**Brief**
Would you output all the entries below without altering a word?
------ Given records
Calculated properties

## TS1 (Sn(OH)3-OSn(OH)3 + HF, Sn–O cleavage, SnO2 cluster model, aq.), 1 further explicit water, etchant at 1 mol/L, a path on which the metal first binds the new group; at this point: Sn-F forms and H transfer
B3LYP-D4/C-PCM results
r(Sn–O_leaving): 2.043 Å
imag. freq. (abs. value): 35 cm⁻¹
length of the partially formed Sn-F bond: 2.989 Å
∠(incoming group···central atom–leaving group): 77 degrees

## first transition state in the aqueous cleavage of the Sn-O bond of Sn(OH)3-OSn(OH)2CH3 (a cluster model of a tin-oxo resist) by F⁻, 3 further explicit waters, etchant at 1 mol/L, a path on which the metal first binds the new group; at this point: Sn-F forms and H transfer
B3LYP-D4/C-PCM results
r(Sn–O_leaving): 2.126 Å
imag. freq. (abs. value): 57 cm⁻¹
length of the partially formed Sn-F bond: 3.151 Å
∠(incoming group···central atom–leaving group): 74 degrees

## second transition state in the aqueous cleavage of the Sn-O bond of Sn(CH3)(OH)2-OSn(OH)2CH3 (a cluster model of a tin-oxo resist) by H3PO4, 3 further explicit waters, etchant at 1 mol/L, a path on which the metal first binds the new group; at this point: 3 H transfers
B3LYP-D4/C-PCM results
r(Sn–O_leaving): 1.989 Å
imag. freq. (abs. value): 645 cm⁻¹

## TS2 of the aqueous Sn(OH)3-OSn(OH)3 + F⁻ reaction (Sn–O cleavage, cluster model of SnO2), 6 further explicit waters, etchant at 1 mol/L, a path on which the metal first binds the new group; at this point: H transfer
B3LYP-D4/C-PCM results
r(Sn–O_leaving): 2.300 Å
imag. freq. (abs. value): 679 cm⁻¹

## transition state 2 of the aqueous-phase Sn(OH)3-OSn(OH)3 + HCl reaction (Sn–O scission, cluster model of SnO2), 3 further explicit waters, etchant at 1 mol/L, its parts already together, a path on which the metal first binds the new group; at this point: Sn-O breaks
B3LYP-D4/C-PCM results
r(Sn–O_leaving): 3.124 Å
imag. freq. (abs. value): 58 cm⁻¹

## first transition state in the aqueous cleavage of the Sn-O bond of Sn(OH)3-OSn(OH)3 (a cluster model of SnO2) by two HF, 3 further explicit waters, etchant at 1 mol/L, its parts already together, a path on which the metal first binds the new group; at this point: Sn-F forms and H transfer
B3LYP-D4/C-PCM results
r(Sn–O_leaving): 2.166 Å
imag. freq. (abs. value): 65 cm⁻¹
length of the partially formed Sn-F bond: 3.140 Å
∠(incoming group···central atom–leaving group): 77 degrees

## gaseous SnOCl2, name: dichlorooxotin
ωB97X-D3(BJ) results
interatomic distance d(Sn-O): 1.807 Å
distance from the tin centre to a ligand chlorine atom: 2.281 Å
∠Cl–Sn–Cl: 103 degrees
chlorine–tin–oxygen angle: 128 degrees

## first intermediate in the aqueous cleavage of the Sn-O bond of Sn(OH)3-OSi(OH)3 (a cluster model of a silicate of Sn) by H3PO4, 3 further explicit waters, etchant at 1 mol/L, a path on which the metal first binds the new group; at this point: with the bond whole and a new group other than water on the metal
B3LYP-D4/C-PCM results
r(Sn–O_leaving): 2.016 Å

## third transition state in the aqueous cleavage of the Sn-O bond of Sn(OH)3-OIn(OH)2(H2O) (a cluster model of an oxide of In, Ga, Zn or Sn, such as IGZO or ITO) by H3PO4, 3 further explicit waters, etchant at 1 mol/L, a path on which the metal first binds the new group; at this point: Sn-O breaks
B3LYP-D4/C-PCM results
r(Sn–O_leaving): 3.168 Å
imag. freq. (abs. value): 93 cm⁻¹

## second transition state in the aqueous cleavage of the Sn-O bond of Sn(OH)3-OSi(OH)3 (a cluster model of a silicate of Sn) by F⁻, 3 further explicit waters, etchant at 1 mol/L, a path on which the metal first binds the new group; at this point: 2 H transfers
B3LYP-D4/C-PCM results
r(Sn–O_leaving): 2.216 Å
imag. freq. (abs. value): 676 cm⁻¹

## the intermediate in the aqueous cleavage of the Sn-O bond of Sn(CH3)(OH)2-OSn(OH)2CH3 (a cluster model of a tin-oxo resist) by H2SO4, 3 further explicit waters, etchant at 1 mol/L, its parts already together, a path on which the metal first binds the new group; at this point: with the bond whole and a new group other than water on the metal
B3LYP-D4/C-PCM results
r(Sn–O_leaving): 2.170 Å

## gaseous Sn(OH), name: hydroxotin
ωB97X-D3(BJ) results
interatomic distance d(Sn-O): 1.981 Å

## third transition state in the aqueous cleavage of the Sn-O bond of Sn(OH)3-OSn(OH)3 (a cluster model of SnO2) by F⁻, 4 further explicit waters, etchant at 1 mol/L, a path on which the metal first binds the new group; at this point: Sn-O breaks
B3LYP-D4/C-PCM results
r(Sn–O_leaving): 3.442 Å
imag. freq. (abs. value): 35 cm⁻¹

## transition state in the aqueous cleavage of the Sn-O bond of Sn(OH)3-OGa(OH)2(H2O) (a cluster model of an oxide of In, Ga, Zn or Sn, such as IGZO or ITO) by water, 3 further explicit waters, in pure water, hydrolysis; at this point: Sn-O breaks
B3LYP-D4/C-PCM results
r(Sn–O_leaving): 3.054 Å
imag. freq. (abs. value): 96 cm⁻¹

## second transition state in the aqueous cleavage of the Sn-O bond of Sn(CH3)(OH)2-OSn(OH)2CH3 (a cluster model of a tin-oxo resist) by H2PO4⁻, 3 further explicit waters, etchant at 1 mol/L, a path on which the metal first binds the new group; at this point: H transfer
B3LYP-D4/C-PCM results
r(Sn–O_leaving): 2.061 Å
imag. freq. (abs. value): 617 cm⁻¹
------------
**Answer to this exercise**
Calculated properties

## TS1 (Sn(OH)3-OSn(OH)3 + HF, Sn–O cleavage, SnO2 cluster model, aq.), 1 further explicit water, etchant at 1 mol/L, a path on which the metal first binds the new group; at this point: Sn-F forms and H transfer
B3LYP-D4/C-PCM results
r(Sn–O_leaving): 2.043 Å
imag. freq. (abs. value): 35 cm⁻¹
length of the partially formed Sn-F bond: 2.989 Å
∠(incoming group···central atom–leaving group): 77 degrees

## first transition state in the aqueous cleavage of the Sn-O bond of Sn(OH)3-OSn(OH)2CH3 (a cluster model of a tin-oxo resist) by F⁻, 3 further explicit waters, etchant at 1 mol/L, a path on which the metal first binds the new group; at this point: Sn-F forms and H transfer
B3LYP-D4/C-PCM results
r(Sn–O_leaving): 2.126 Å
imag. freq. (abs. value): 57 cm⁻¹
length of the partially formed Sn-F bond: 3.151 Å
∠(incoming group···central atom–leaving group): 74 degrees

## second transition state in the aqueous cleavage of the Sn-O bond of Sn(CH3)(OH)2-OSn(OH)2CH3 (a cluster model of a tin-oxo resist) by H3PO4, 3 further explicit waters, etchant at 1 mol/L, a path on which the metal first binds the new group; at this point: 3 H transfers
B3LYP-D4/C-PCM results
r(Sn–O_leaving): 1.989 Å
imag. freq. (abs. value): 645 cm⁻¹

## TS2 of the aqueous Sn(OH)3-OSn(OH)3 + F⁻ reaction (Sn–O cleavage, cluster model of SnO2), 6 further explicit waters, etchant at 1 mol/L, a path on which the metal first binds the new group; at this point: H transfer
B3LYP-D4/C-PCM results
r(Sn–O_leaving): 2.300 Å
imag. freq. (abs. value): 679 cm⁻¹

## transition state 2 of the aqueous-phase Sn(OH)3-OSn(OH)3 + HCl reaction (Sn–O scission, cluster model of SnO2), 3 further explicit waters, etchant at 1 mol/L, its parts already together, a path on which the metal first binds the new group; at this point: Sn-O breaks
B3LYP-D4/C-PCM results
r(Sn–O_leaving): 3.124 Å
imag. freq. (abs. value): 58 cm⁻¹

## first transition state in the aqueous cleavage of the Sn-O bond of Sn(OH)3-OSn(OH)3 (a cluster model of SnO2) by two HF, 3 further explicit waters, etchant at 1 mol/L, its parts already together, a path on which the metal first binds the new group; at this point: Sn-F forms and H transfer
B3LYP-D4/C-PCM results
r(Sn–O_leaving): 2.166 Å
imag. freq. (abs. value): 65 cm⁻¹
length of the partially formed Sn-F bond: 3.140 Å
∠(incoming group···central atom–leaving group): 77 degrees

## gaseous SnOCl2, name: dichlorooxotin
ωB97X-D3(BJ) results
interatomic distance d(Sn-O): 1.807 Å
distance from the tin centre to a ligand chlorine atom: 2.281 Å
∠Cl–Sn–Cl: 103 degrees
chlorine–tin–oxygen angle: 128 degrees

## first intermediate in the aqueous cleavage of the Sn-O bond of Sn(OH)3-OSi(OH)3 (a cluster model of a silicate of Sn) by H3PO4, 3 further explicit waters, etchant at 1 mol/L, a path on which the metal first binds the new group; at this point: with the bond whole and a new group other than water on the metal
B3LYP-D4/C-PCM results
r(Sn–O_leaving): 2.016 Å

## third transition state in the aqueous cleavage of the Sn-O bond of Sn(OH)3-OIn(OH)2(H2O) (a cluster model of an oxide of In, Ga, Zn or Sn, such as IGZO or ITO) by H3PO4, 3 further explicit waters, etchant at 1 mol/L, a path on which the metal first binds the new group; at this point: Sn-O breaks
B3LYP-D4/C-PCM results
r(Sn–O_leaving): 3.168 Å
imag. freq. (abs. value): 93 cm⁻¹

## second transition state in the aqueous cleavage of the Sn-O bond of Sn(OH)3-OSi(OH)3 (a cluster model of a silicate of Sn) by F⁻, 3 further explicit waters, etchant at 1 mol/L, a path on which the metal first binds the new group; at this point: 2 H transfers
B3LYP-D4/C-PCM results
r(Sn–O_leaving): 2.216 Å
imag. freq. (abs. value): 676 cm⁻¹

## the intermediate in the aqueous cleavage of the Sn-O bond of Sn(CH3)(OH)2-OSn(OH)2CH3 (a cluster model of a tin-oxo resist) by H2SO4, 3 further explicit waters, etchant at 1 mol/L, its parts already together, a path on which the metal first binds the new group; at this point: with the bond whole and a new group other than water on the metal
B3LYP-D4/C-PCM results
r(Sn–O_leaving): 2.170 Å

## gaseous Sn(OH), name: hydroxotin
ωB97X-D3(BJ) results
interatomic distance d(Sn-O): 1.981 Å

## third transition state in the aqueous cleavage of the Sn-O bond of Sn(OH)3-OSn(OH)3 (a cluster model of SnO2) by F⁻, 4 further explicit waters, etchant at 1 mol/L, a path on which the metal first binds the new group; at this point: Sn-O breaks
B3LYP-D4/C-PCM results
r(Sn–O_leaving): 3.442 Å
imag. freq. (abs. value): 35 cm⁻¹

## transition state in the aqueous cleavage of the Sn-O bond of Sn(OH)3-OGa(OH)2(H2O) (a cluster model of an oxide of In, Ga, Zn or Sn, such as IGZO or ITO) by water, 3 further explicit waters, in pure water, hydrolysis; at this point: Sn-O breaks
B3LYP-D4/C-PCM results
r(Sn–O_leaving): 3.054 Å
imag. freq. (abs. value): 96 cm⁻¹

## second transition state in the aqueous cleavage of the Sn-O bond of Sn(CH3)(OH)2-OSn(OH)2CH3 (a cluster model of a tin-oxo resist) by H2PO4⁻, 3 further explicit waters, etchant at 1 mol/L, a path on which the metal first binds the new group; at this point: H transfer
B3LYP-D4/C-PCM results
r(Sn–O_leaving): 2.061 Å
imag. freq. (abs. value): 617 cm⁻¹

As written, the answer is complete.